» TASK REQUIREMENTS:
From the entries below, transcribe exactly the lines between the line holding "0.335 states/eV per atom" and the line holding "γ 0.07 J m-2", inclusive; skip all other lines.

» INFORMATION GIVEN:
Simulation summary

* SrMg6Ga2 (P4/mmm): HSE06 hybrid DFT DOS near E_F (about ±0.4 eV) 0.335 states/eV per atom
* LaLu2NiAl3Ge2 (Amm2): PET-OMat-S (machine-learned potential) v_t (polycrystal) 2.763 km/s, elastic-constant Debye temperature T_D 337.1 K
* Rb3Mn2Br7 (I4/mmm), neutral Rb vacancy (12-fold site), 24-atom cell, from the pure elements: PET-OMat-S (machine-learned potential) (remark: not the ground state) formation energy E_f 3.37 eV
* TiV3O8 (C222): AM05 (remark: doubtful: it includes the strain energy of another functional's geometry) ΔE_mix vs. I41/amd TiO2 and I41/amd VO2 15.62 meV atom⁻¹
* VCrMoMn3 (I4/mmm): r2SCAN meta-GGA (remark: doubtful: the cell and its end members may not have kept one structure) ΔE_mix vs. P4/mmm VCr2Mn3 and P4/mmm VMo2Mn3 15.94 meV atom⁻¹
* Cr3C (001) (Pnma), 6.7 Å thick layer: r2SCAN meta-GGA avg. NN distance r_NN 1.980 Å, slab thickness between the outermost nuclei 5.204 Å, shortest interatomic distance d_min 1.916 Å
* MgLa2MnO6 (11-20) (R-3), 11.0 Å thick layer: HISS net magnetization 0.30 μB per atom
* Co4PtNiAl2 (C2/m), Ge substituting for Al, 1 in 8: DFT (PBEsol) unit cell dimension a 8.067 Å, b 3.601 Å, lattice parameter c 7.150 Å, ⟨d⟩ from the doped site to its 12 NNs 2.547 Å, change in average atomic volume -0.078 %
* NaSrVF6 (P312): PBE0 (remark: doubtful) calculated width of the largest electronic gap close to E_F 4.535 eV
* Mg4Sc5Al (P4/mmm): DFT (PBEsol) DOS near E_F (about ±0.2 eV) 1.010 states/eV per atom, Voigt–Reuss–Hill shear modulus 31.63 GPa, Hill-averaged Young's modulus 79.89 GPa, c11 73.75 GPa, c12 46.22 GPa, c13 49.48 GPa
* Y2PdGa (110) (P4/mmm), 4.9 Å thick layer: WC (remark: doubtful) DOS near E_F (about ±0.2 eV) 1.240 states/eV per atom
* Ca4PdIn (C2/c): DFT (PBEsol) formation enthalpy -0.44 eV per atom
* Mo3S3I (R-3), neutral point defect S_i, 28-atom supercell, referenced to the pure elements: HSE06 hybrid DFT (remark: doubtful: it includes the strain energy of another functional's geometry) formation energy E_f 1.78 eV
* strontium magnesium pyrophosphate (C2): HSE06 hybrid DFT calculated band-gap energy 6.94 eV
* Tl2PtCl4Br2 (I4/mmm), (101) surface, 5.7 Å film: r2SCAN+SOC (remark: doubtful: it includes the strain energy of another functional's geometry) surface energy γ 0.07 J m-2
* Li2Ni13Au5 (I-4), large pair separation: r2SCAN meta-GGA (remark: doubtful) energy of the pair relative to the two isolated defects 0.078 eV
...
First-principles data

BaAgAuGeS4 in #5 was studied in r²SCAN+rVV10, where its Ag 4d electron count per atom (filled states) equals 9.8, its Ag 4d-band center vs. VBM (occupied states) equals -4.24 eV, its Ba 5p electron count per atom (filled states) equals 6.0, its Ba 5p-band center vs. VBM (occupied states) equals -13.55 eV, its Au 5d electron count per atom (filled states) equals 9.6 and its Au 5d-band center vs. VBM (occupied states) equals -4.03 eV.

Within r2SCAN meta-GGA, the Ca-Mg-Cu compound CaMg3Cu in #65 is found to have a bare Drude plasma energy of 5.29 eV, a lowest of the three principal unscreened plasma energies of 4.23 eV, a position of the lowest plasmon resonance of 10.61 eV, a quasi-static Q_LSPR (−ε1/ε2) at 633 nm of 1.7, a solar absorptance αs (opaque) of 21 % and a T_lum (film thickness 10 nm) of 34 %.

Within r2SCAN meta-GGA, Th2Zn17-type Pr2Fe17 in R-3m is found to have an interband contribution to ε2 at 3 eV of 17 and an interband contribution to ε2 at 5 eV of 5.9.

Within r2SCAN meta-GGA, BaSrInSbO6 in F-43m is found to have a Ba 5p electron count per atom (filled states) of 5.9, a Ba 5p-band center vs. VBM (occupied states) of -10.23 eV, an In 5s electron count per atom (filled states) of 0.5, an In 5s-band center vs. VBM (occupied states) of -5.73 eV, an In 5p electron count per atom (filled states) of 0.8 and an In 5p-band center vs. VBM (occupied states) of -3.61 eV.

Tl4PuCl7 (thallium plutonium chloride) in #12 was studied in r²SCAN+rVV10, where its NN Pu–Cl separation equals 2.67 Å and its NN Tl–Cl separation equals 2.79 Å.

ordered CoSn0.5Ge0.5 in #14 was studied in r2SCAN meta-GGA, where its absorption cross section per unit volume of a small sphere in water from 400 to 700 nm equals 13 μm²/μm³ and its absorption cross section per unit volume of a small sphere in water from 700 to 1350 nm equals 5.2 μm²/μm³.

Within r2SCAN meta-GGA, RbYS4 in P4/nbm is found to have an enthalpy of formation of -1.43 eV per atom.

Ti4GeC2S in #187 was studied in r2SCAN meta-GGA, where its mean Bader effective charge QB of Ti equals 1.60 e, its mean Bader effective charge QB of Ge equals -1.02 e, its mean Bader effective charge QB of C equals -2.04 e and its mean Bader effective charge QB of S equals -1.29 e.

» THE COMPLETED TASK:
* SrMg6Ga2 (P4/mmm): HSE06 hybrid DFT DOS near E_F (about ±0.4 eV) 0.335 states/eV per atom
* LaLu2NiAl3Ge2 (Amm2): PET-OMat-S (machine-learned potential) v_t (polycrystal) 2.763 km/s, elastic-constant Debye temperature T_D 337.1 K
* Rb3Mn2Br7 (I4/mmm), neutral Rb vacancy (12-fold site), 24-atom cell, from the pure elements: PET-OMat-S (machine-learned potential) (remark: not the ground state) formation energy E_f 3.37 eV
* TiV3O8 (C222): AM05 (remark: doubtful: it includes the strain energy of another functional's geometry) ΔE_mix vs. I41/amd TiO2 and I41/amd VO2 15.62 meV atom⁻¹
* VCrMoMn3 (I4/mmm): r2SCAN meta-GGA (remark: doubtful: the cell and its end members may not have kept one structure) ΔE_mix vs. P4/mmm VCr2Mn3 and P4/mmm VMo2Mn3 15.94 meV atom⁻¹
* Cr3C (001) (Pnma), 6.7 Å thick layer: r2SCAN meta-GGA avg. NN distance r_NN 1.980 Å, slab thickness between the outermost nuclei 5.204 Å, shortest interatomic distance d_min 1.916 Å
* MgLa2MnO6 (11-20) (R-3), 11.0 Å thick layer: HISS net magnetization 0.30 μB per atom
* Co4PtNiAl2 (C2/m), Ge substituting for Al, 1 in 8: DFT (PBEsol) unit cell dimension a 8.067 Å, b 3.601 Å, lattice parameter c 7.150 Å, ⟨d⟩ from the doped site to its 12 NNs 2.547 Å, change in average atomic volume -0.078 %
* NaSrVF6 (P312): PBE0 (remark: doubtful) calculated width of the largest electronic gap close to E_F 4.535 eV
* Mg4Sc5Al (P4/mmm): DFT (PBEsol) DOS near E_F (about ±0.2 eV) 1.010 states/eV per atom, Voigt–Reuss–Hill shear modulus 31.63 GPa, Hill-averaged Young's modulus 79.89 GPa, c11 73.75 GPa, c12 46.22 GPa, c13 49.48 GPa
* Y2PdGa (110) (P4/mmm), 4.9 Å thick layer: WC (remark: doubtful) DOS near E_F (about ±0.2 eV) 1.240 states/eV per atom
* Ca4PdIn (C2/c): DFT (PBEsol) formation enthalpy -0.44 eV per atom
* Mo3S3I (R-3), neutral point defect S_i, 28-atom supercell, referenced to the pure elements: HSE06 hybrid DFT (remark: doubtful: it includes the strain energy of another functional's geometry) formation energy E_f 1.78 eV
* strontium magnesium pyrophosphate (C2): HSE06 hybrid DFT calculated band-gap energy 6.94 eV
* Tl2PtCl4Br2 (I4/mmm), (101) surface, 5.7 Å film: r2SCAN+SOC (remark: doubtful: it includes the strain energy of another functional's geometry) surface energy γ 0.07 J m-2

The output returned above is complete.